● **TASK REQUIREMENTS**:
Tally the lines in the listing below that contain the string "slab", and state only the total.

══ INFORMATION PROVIDED

Ge 14.077 23.001 7.956
Ge 7.047 4.596 8.053
Ge 3.518 9.185 8.103
Ge 7.049 9.186 8.103
Ge 10.577 9.182 8.096
Ge 14.107 9.173 8.088
Ge 17.647 9.179 8.094
Ge 10.598 13.746 8.09
Ge 14.121 13.743 8.086
Ge 17.658 13.748 8.108
Ge 3.525 13.766 8.132
Ge 7.071 13.753 8.117
Ge 7.06 18.323 8.065
Ge 3.556 18.328 8.218
S 15.881 21.433 8.226
S 1.738 2.999 8.283
S 5.28 2.997 8.332
S 8.792 2.962 8.327
S 12.326 2.982 8.315
S 15.847 3.03 8.31
S 15.882 16.714 8.337
S 8.792 21.346 8.321
S 12.324 21.377 8.276
S 1.75 7.574 8.384
S 5.283 7.576 8.39
S 8.81 7.576 8.389
S 12.338 7.568 8.38
S 15.878 7.568 8.376
S 8.836 12.14 8.406
S 12.359 12.139 8.403
S 15.888 12.142 8.401
S 1.76 12.151 8.423
S 5.291 12.159 8.424
S 1.77 16.715 8.437
S 5.324 16.682 8.387
S 8.837 16.737 8.384
S 12.368 16.758 8.361
S 5.203 21.329 8.387
Ge 1.841 20.303 9.929
S 17.623 0.705 10.24
S 7.019 0.637 10.314
S 10.563 0.64 10.289
S 3.482 0.682 10.272
S 14.1 0.662 10.262
S 17.64 5.253 10.344
S 10.607 19.081 10.334
S 14.146 19.13 10.286
S 17.59 19.07 10.312
S 10.567 5.248 10.354
S 3.507 5.252 10.35
S 7.045 5.255 10.365
S 14.094 5.262 10.359
S 10.589 9.847 10.407
S 14.117 9.84 10.399
S 17.647 9.846 10.405
S 3.52 9.852 10.414
S 7.056 9.858 10.413
S 3.533 14.449 10.442
S 7.095 14.42 10.421
S 17.638 14.434 10.411
S 10.614 14.46 10.389
S 14.123 14.457 10.385
S 7.086 19.057 10.36
Ge 15.881 20.782 10.537
Ge 8.793 2.238 10.617
Ge 1.728 2.299 10.581
Ge 5.262 2.259 10.624
Ge 12.327 2.25 10.602
Ge 15.851 2.286 10.6
S 3.659 18.876 10.575
Ge 8.835 20.681 10.628
Ge 12.356 20.712 10.585
Ge 1.742 6.855 10.678
Ge 5.276 6.854 10.683
Ge 8.811 6.858 10.684
Ge 12.326 6.861 10.678
Ge 15.872 6.857 10.672
Ge 1.75 11.452 10.722
Ge 5.289 11.461 10.724
Ge 8.828 11.462 10.712
Ge 12.355 11.45 10.708
Ge 15.879 11.45 10.705
Ge 1.746 16.029 10.738
Ge 5.327 16.054 10.694
Ge 8.841 16.053 10.693
Ge 12.368 16.078 10.67
Ge 15.885 16.065 10.655
Ge 5.32 20.64 10.706
H 1.8 21.304 11.099

A slab (Ge50HS50, net moment 1 μB), relaxed in r2SCAN+rVV10:
101
Lattice="17.6653 0 0 0 23.0312 0 0 0 19" pbc="T T F"
Ge 0.017 22.998 7.374
Ge 14.115 22.998 7.373
Ge -0.001 4.552 7.516
Ge 3.525 4.561 7.534
Ge 7.066 4.559 7.53
Ge 10.607 4.561 7.535
Ge 14.133 4.552 7.516
Ge 0.001 9.169 7.55
Ge 14.132 9.169 7.55
Ge 3.532 18.4 7.542
Ge 7.066 18.381 7.534
Ge 10.601 18.399 7.54
S 15.899 21.455 7.5
Ge 3.525 22.956 7.478
Ge 7.066 22.982 7.497
Ge 10.608 22.956 7.477
Ge 3.535 9.165 7.552
Ge 7.066 9.164 7.554
Ge 10.598 9.166 7.553
Ge 0 13.781 7.558
Ge 3.529 13.784 7.553
Ge 7.067 13.789 7.557
Ge 10.604 13.784 7.553
Ge 14.132 13.781 7.558
Ge 14.151 18.416 7.566
Ge 17.648 18.417 7.568
S 15.899 2.939 7.796
S 1.764 2.951 7.82
S 5.295 2.95 7.814
S 8.837 2.951 7.814
S 12.368 2.951 7.821
S 1.767 7.56 7.849
S 12.366 7.56 7.85
S 15.899 7.563 7.846
S 1.756 21.344 7.765
S 12.376 21.344 7.764
S 5.305 21.368 7.804
S 8.827 21.368 7.803
S 5.3 7.557 7.856
S 8.832 7.557 7.856
S 1.766 12.173 7.859
S 5.298 12.181 7.858
S 8.835 12.181 7.858
S 12.367 12.173 7.86
S 15.899 12.175 7.86
S 1.75 16.815 7.869
S 5.293 16.781 7.852
S 8.84 16.781 7.851
S 12.384 16.815 7.868
S 15.899 16.793 7.869
S 14.155 0.574 9.724
S 17.642 0.574 9.725
S 3.523 0.622 9.781
S 7.066 0.645 9.799
S 10.609 0.623 9.781
S 3.53 5.239 9.841
S 7.066 5.235 9.838
S 10.602 5.239 9.842
S 14.138 5.238 9.824
S 17.66 5.237 9.823
S 3.528 19.114 9.837
S 7.067 19.089 9.83
S 10.605 19.115 9.836
S 0 9.863 9.853
S 3.534 9.864 9.853
S 7.066 9.87 9.853
S 10.598 9.864 9.854
S 14.133 9.863 9.853
S 0.001 14.481 9.861
S 3.528 14.489 9.853
S 7.067 14.488 9.858
S 10.605 14.489 9.853
S 14.131 14.481 9.861
S 0.007 19.091 9.898
S 14.126 19.092 9.895
Ge 1.726 2.191 10.104
Ge 5.285 2.239 10.106
Ge 8.847 2.238 10.106
Ge 12.406 2.191 10.105
Ge 15.899 2.18 10.084
Ge 1.758 6.843 10.145
Ge 12.374 6.842 10.146
Ge 15.899 6.844 10.142
Ge 15.899 20.596 10.052
Ge 5.309 20.71 10.117
Ge 8.824 20.71 10.117
Ge 1.78 20.755 10.09
Ge 12.353 20.756 10.089
Ge 5.299 6.843 10.153
Ge 8.833 6.843 10.153
Ge 1.766 11.469 10.159
Ge 5.298 11.474 10.157
Ge 8.834 11.474 10.158
Ge 12.366 11.469 10.16
Ge 15.899 11.468 10.16
Ge 1.764 16.091 10.167
Ge 5.298 16.097 10.153
Ge 8.835 16.097 10.153
Ge 12.369 16.091 10.167
Ge 15.899 16.081 10.167
H 15.895 20.778 11.627

A slab (Ge50HS50, charge +1), relaxed in HSE06:
101
Lattice="17.7165 0 0 0 23.2662 0 0 0 19" pbc="T T F"
Ge 3.592 0 7.843
Ge 10.581 0 7.842
Ge 0.009 4.606 7.845
Ge 10.62 4.599 7.849
Ge 14.165 4.607 7.844
Ge 14.171 9.224 7.849
Ge 0.002 13.855 7.845
Ge 14.172 13.855 7.844
Ge 0.008 18.491 7.777
Ge 14.166 18.493 7.778
Ge 0.067 0.063 7.854
Ge 14.107 0.063 7.852
Ge 3.553 4.598 7.851
Ge 7.086 4.601 7.856
Ge 0.003 9.224 7.85
Ge 3.549 9.229 7.856
Ge 7.086 9.232 7.859
Ge 10.625 9.23 7.854
Ge 3.543 13.888 7.864
Ge 7.086 13.911 7.873
Ge 10.631 13.888 7.862
Ge 3.541 18.595 7.866
Ge 7.087 18.597 7.876
Ge 10.632 18.594 7.865
Ge 7.086 23.243 7.85
S 15.945 21.669 8.035
S 15.945 2.992 8.14
S 15.945 16.928 8.141
S 1.783 21.667 8.12
S 12.39 21.667 8.119
S 1.774 2.981 8.153
S 5.318 2.985 8.163
S 8.855 2.986 8.162
S 12.4 2.982 8.151
S 1.777 7.62 8.163
S 5.318 7.622 8.169
S 8.855 7.622 8.168
S 12.397 7.621 8.161
S 15.945 7.617 8.157
S 1.779 12.273 8.172
S 5.319 12.304 8.189
S 8.854 12.304 8.188
S 12.394 12.273 8.17
S 15.945 12.26 8.161
S 1.77 16.965 8.184
S 5.304 16.998 8.193
S 8.869 16.998 8.192
S 12.404 16.965 8.183
S 5.322 21.627 8.158
S 8.851 21.627 8.157
Ge 15.946 20.666 10.028
S 0 0.679 10.144
S 3.549 0.673 10.149
S 10.625 0.674 10.147
S 14.173 0.68 10.142
S 0.001 5.295 10.143
S 3.543 5.294 10.15
S 10.63 5.295 10.148
S 14.172 5.296 10.143
S 14.177 14.592 10.149
S 17.712 14.592 10.15
S 0.01 19.326 10.122
S 14.164 19.328 10.125
S 7.087 0.674 10.153
S 7.087 5.299 10.157
S 0.002 9.937 10.151
S 3.548 9.947 10.157
S 10.626 9.948 10.155
S 14.171 9.937 10.15
S 7.087 9.953 10.158
S 3.538 14.632 10.166
S 10.635 14.632 10.164
S 7.087 14.661 10.169
S 7.087 19.32 10.174
S 3.519 19.353 10.159
S 10.655 19.354 10.158
Ge 15.945 2.315 10.433
Ge 1.82 21.022 10.418
Ge 12.352 21.023 10.417
Ge 1.789 2.297 10.452
Ge 5.325 2.29 10.463
Ge 8.849 2.291 10.462
Ge 12.385 2.298 10.45
Ge 1.774 6.906 10.46
Ge 5.315 6.907 10.466
Ge 8.859 6.907 10.465
Ge 12.399 6.907 10.458
Ge 15.945 6.906 10.454
Ge 1.772 11.541 10.472
Ge 12.401 11.542 10.47
Ge 15.945 11.536 10.465
Ge 5.316 11.553 10.483
Ge 8.858 11.553 10.482
Ge 1.758 16.195 10.486
Ge 8.867 16.25 10.487
Ge 12.415 16.194 10.484
Ge 15.945 16.177 10.458
Ge 5.306 16.25 10.488
Ge 5.328 20.942 10.464
Ge 8.846 20.942 10.464
H 15.948 21.606 11.223

A slab (Ge50HS50, net moment 1 μB), relaxed in HSE06:
101
Lattice="17.7165 0 0 0 23.2662 0 0 0 19" pbc="T T F"
Ge 0.016 23.209 7.359
Ge 14.157 23.21 7.36
Ge 0 4.586 7.475
Ge 3.538 4.592 7.49
Ge 7.087 4.586 7.487
Ge 10.635 4.592 7.49
Ge 14.173 4.586 7.475
Ge 3.545 9.25 7.522
Ge 7.087 9.249 7.523
Ge 10.628 9.249 7.522
Ge 0.001 9.252 7.519
Ge 14.172 9.252 7.519
Ge 0.001 13.909 7.548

════

● **TASK OUTPUT**:
3